### Your objective
Scan the entries and copy each line where the word "place" is present.

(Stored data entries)
Relaxed point defects in SiLi2MgTe2Se2 (P1)

Each is one defect in a periodic cell, named by the atoms that it adds and removes. Nearby atoms may have rearranged, and its site needn't be the most stable one. Unless it was free, the lattice is the bulk crystal's, which may come from another functional.

Te in place of one Mg atom (Li12Mg5Se12Si6Te13, charge +2), loosely relaxed in r2SCAN+rVV10:
48
Lattice="9.1919 3.1577 5.6578 9.2635 2.9814 -5.6761 0.0056 12.2628 0.1786" pbc="T T T"
Te 10.687 4.378 -4.298
Se 7.829 13.857 -4.187
Te 10.577 10.199 -4.027
Te 9.254 6.499 -2.903
Li 6.317 2.771 -2.791
Li 12.479 8.714 -2.772
Li 6.247 8.938 -2.791
Mg 9.324 12.343 -2.734
Li 12.483 15.069 -2.566
Te 13.59 10.888 -1.542
Te 13.759 4.728 -1.389
Te 7.675 4.736 -1.314
Te 7.534 10.824 -1.301
Se 4.788 7.636 -1.197
Se 10.923 13.68 -1.246
Se 4.835 13.709 -1.117
Se 11.121 7.537 -0.982
Li 15.336 9.058 -0.303
Li 3.308 3.183 -0.135
Si 18.254 6.094 -0.032
Si 12.208 12.283 0.032
Si 18.267 12.261 -0.043
Si 6.082 6.302 0.086
Li 9.443 9.284 0.113
Si 6.127 12.306 0.142
Li 15.577 15.316 0.118
Si 12.391 6.08 0.212
Li 9.712 15.316 0.237
Li 3.325 9.027 0.501
Se 16.662 10.876 0.941
Se 4.866 4.756 1.223
Se 11.04 4.73 1.446
Se 10.932 10.954 1.374
Te 13.777 13.625 1.449
Te 7.673 7.549 1.518
Te 13.883 7.588 1.539
Se 4.802 11.018 1.475
Te 7.724 13.731 1.477
Mg 6.25 3.243 2.785
Li 9.349 5.897 2.854
Mg 6.242 9.494 2.919
Mg 12.369 9.488 2.901
Li 9.425 12.197 2.977
Mg 12.477 15.452 3.072
Te 10.543 7.882 4.237
Se 7.848 4.537 4.314
Se 7.856 10.805 4.409
Te 10.731 13.995 4.687

Te in place of one Mg atom (Li12Mg5Se12Si6Te13, charge +1, atomic moments summing to 0.6 μB), relaxed in r2SCAN+rVV10:
48
Lattice="9.1919 3.1577 5.6578 9.2635 2.9814 -5.6761 0.0056 12.2628 0.1786" pbc="T T T"
Te 10.628 4.44 -4.245
Se 7.889 13.832 -4.204
Te 10.526 10.14 -4.014
Li 6.412 2.771 -2.786
Li 12.477 8.687 -2.764
Li 6.276 8.877 -2.775
Mg 9.332 12.337 -2.71
Li 12.399 15.141 -2.676
Te 9.073 6.977 -2.62
Te 13.595 10.871 -1.553

Relaxed surfaces of TaV2F2O4 (P42/mnm)

Miller indices refer to the conventional cell with roughly a = 4.7 Å, c = 9.2 Å. A slab's termination, or an adsorbate's site, needn't be the most stable one. Unless it was free, the lattice is the bulk crystal's, which may come from another functional.

A (110) slab (16 F, 32 O, 8 Ta and 16 V atoms, net moment 40 μB), relaxed in r2SCAN with the first 30 atoms held:
72
Lattice="6.635 0 0 0 9.2904 0 0 0 28.9103" pbc="T T F"
Ta 3.318 0 12.796
O 1.995 1.445 12.796
O 4.64 1.445 12.796
V 0 1.693 12.796
V 3.318 2.953 12.796
Ta 0 4.645 12.796
F 2.029 4.645 12.796
F 4.606 4.645 12.796
V 3.318 6.338 12.796
V 0 7.598 12.796
O 1.995 7.845 12.796
O 4.64 7.845 12.796
F 0 0 14.085
O 0 3.2 14.119
O 0 6.09 14.119
F 3.318 0 14.825
O 3.318 3.2 14.791
O 3.318 6.09 14.791
Ta 0 0 16.114
O 1.323 1.445 16.114
O 5.312 1.445 16.114
V 3.318 1.693 16.114
V 0 2.953 16.114
F 1.289 4.645 16.114
Ta 3.318 4.645 16.114
F 5.346 4.645 16.114
V 0 6.338 16.114
V 3.318 7.598 16.114
O 1.323 7.845 16.114
O 5.312 7.845 16.114
F 0 0 7.335
O 3.318 3.181 8.214
O 3.318 6.109 8.214
Ta 0 0 9.204
Ta 3.318 4.645 9.304
O 1.369 1.413 9.36
O 5.266 1.413 9.36
F 1.269 4.645 9.417
F 5.366 4.645 9.417
O 1.369 7.877 9.36
O 5.266 7.877 9.36
V 3.318 1.784 9.576
V 0 2.903 9.565
V 0 6.388 9.565
V 3.318 7.506 9.576
F 3.318 0 10.763
O 3.318 3.167 10.827
O 3.318 6.124 10.827
F 0 0 11.403
O 0 3.21 11.485
O 0 6.08 11.485
O 3.318 3.21 17.425
O 3.318 6.08 17.425
F 3.318 0 17.507
F 0 0 18.147
O 0 3.167 18.084
O 0 6.124 18.084
V 0 1.784 19.334
V 3.318 2.903 19.345
V 3.318 6.388 19.345
V 0 7.506 19.334
O 1.948 1.413 19.55
O 4.687 1.413 19.55
F 2.049 4.645 19.494
F 4.586 4.645 19.494
O 1.948 7.877 19.55
O 4.687 7.877 19.55
Ta 0 4.645 19.606
Ta 3.318 0 19.707
O 0 3.181 20.697
O 0 6.109 20.697
F 3.318 0 21.576

A (101) slab (12 F, 24 O, 6 Ta and 12 V atoms, net moment 30 μB), relaxed in r2SCAN with the first 18 atoms held:
54
Lattice="4.6917 0 0 0 10.4078 0 0 0 26.2487" pbc="T T F"
O 0.935 3.195 11.638
O 1.411 8.398 11.638
V 0 1.428 11.793
F 3.257 4.71 11.844
V 2.346 6.631 11.793
F 3.78 9.914 11.844
O 1.411 0.571 12.941
O 0.935 5.775 12.941
Ta 0 4.063 13.124
Ta 2.346 9.267 13.124
O 3.756 2.351 13.308
O 3.281 7.555 13.308
F 1.435 3.416 14.405
F 0.911 8.62 14.405
V 2.346 1.495 14.455
V 0 6.699 14.455
O 3.756 4.932 14.611
O 3.281 10.135 14.611
O 1.546 0.058 7.454
O 0.799 5.262 7.454
F 3.756 1.747 7.612
F 3.281 6.951 7.612
V 0.043 3.518 7.843
V 2.303 8.722 7.843
Ta 2.409 0.949 8.827
O 1.428 2.634 8.795
Ta 4.629 6.153 8.827
O 0.918 7.838 8.795
O 3.617 4.494 9.13
O 3.421 9.698 9.13
F 0.994 0.302 10.209
F 1.352 5.505 10.209
V 2.355 3.55 10.318
V 4.683 8.754 10.318
O 3.31 1.898 10.447
O 3.727 7.101 10.447
O 0.964 1.025 15.801
O 1.381 6.229 15.801
V 2.337 4.576 15.931
V 0.009 9.78 15.931
F 3.34 2.621 16.04
F 3.698 7.825 16.04
O 1.075 3.632 17.119
O 1.271 8.836 17.119
Ta 0.063 1.974 17.421
Ta 2.283 7.177 17.421
O 3.774 0.289 17.454
O 3.264 5.492 17.454
V 4.649 4.608 18.406
V 2.389 9.812 18.406
F 1.411 1.175 18.637
F 0.935 6.379 18.637
O 3.892 2.864 18.794
O 3.145 8.068 18.794

A (211) slab (20 F, 40 O, 10 Ta and 20 V atoms, net moment 50 μB), relaxed in r2SCAN with the first 40 atoms held:
90
Lattice="10.4078 0 0 4.2299 9.6004 0 0 0 26.8415" pbc="T T F"
O 11.276 2.832 11.284
Ta 10.408 4.586 11.374
Ta 7.319 9.386 11.374
F 8.94 1.348 11.543
O 9.539 6.34 11.464
O 4.335 6.572 11.878
F 3.736 1.604 12
V 2.636 3.424 12.025
V 9.954 8.225 12.025
O 12.12 5.203 12.101
O 1.377 0.083 12.28
O 6.916 5.435 12.515
O 6.581 0.315 12.694
V 5.657 2.093 12.77
F 4.557 3.914 12.795
V 12.976 6.893 12.77
O 8.187 8.546 12.917
F 9.761 4.169 13.252
O 13.391 8.778 13.331
Ta 8.293 0.932 13.421
Ta 5.204 5.732 13.421
O 7.424 2.686 13.51
F 11.055 7.295 13.59
O 2.221 2.918 13.925
F 5.851 7.55 14.047
O 10.005 1.549 14.147
V 7.839 4.571 14.071
V 4.75 9.371 14.071
O 3.492 6.029 14.326
O 4.801 1.781 14.562
O 8.696 6.261 14.741
F 2.442 0.26 14.842
V 10.861 3.239 14.817
V 7.772 8.04 14.817
O 6.072 4.892 14.963
F 7.646 0.516 15.298
O 11.276 5.124 15.378
Ta 3.089 2.078 15.467
Ta 10.408 6.878 15.467
O 9.539 8.632 15.557
F 13.338 8.778 7.365
O 4.076 4.287 7.833
O 6.844 3.271 8.519
O 10.914 7.889 8.499
F 4.608 1.628 8.595
V 2.63 4.88 8.898
V 10.001 9.555 8.882
Ta 5.114 3.452 9.145
Ta 12.597 8.442 9.052
O 3.068 6.644 9.163
O 7.607 0.63 9.306
F 11.128 4.882 9.498
F 5.795 5.34 9.841
O 2.185 0.634 9.923
V 7.661 2.41 10.046
O 14.305 9.005 10.017
V 4.715 7.183 10.102
O 3.439 3.801 10.268
O 9.028 9.138 10.474
O 8.747 3.909 10.582
F 6.735 7.562 10.649
V 0.547 0.95 10.729
V 7.746 5.669 10.777
O 6.002 2.632 10.876
F 11.924 7.895 11.094
F 8.892 3.569 15.748
O 4.406 8.832 15.965
V 5.631 0.914 16.112
V 2.662 5.795 16.065
F 3.672 3.903 16.192
O 12.069 7.555 16.26
O 1.38 2.326 16.368
O 6.969 7.663 16.574
V 5.693 4.281 16.739
O 6.511 2.46 16.825
V 13.154 9.054 16.795
O 3.993 1.23 16.919
F 4.613 6.124 17
F 9.688 6.582 17.344
O 8.978 1.234 17.535
O 7.34 4.82 17.678
Ta 5.294 8.012 17.697
Ta 8.219 3.022 17.789
V 7.778 6.584 17.944
V 10.814 1.909 17.96
F 1.57 0.236 18.246
O 9.902 3.575 18.342
O 13.971 8.193 18.323
O 6.332 7.177 19.009
F 7.477 2.686 19.477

### Output of the task
Te in place of one Mg atom (Li12Mg5Se12Si6Te13, charge +2), loosely relaxed in r2SCAN+rVV10:
Te in place of one Mg atom (Li12Mg5Se12Si6Te13, charge +1, atomic moments summing to 0.6 μB), relaxed in r2SCAN+rVV10:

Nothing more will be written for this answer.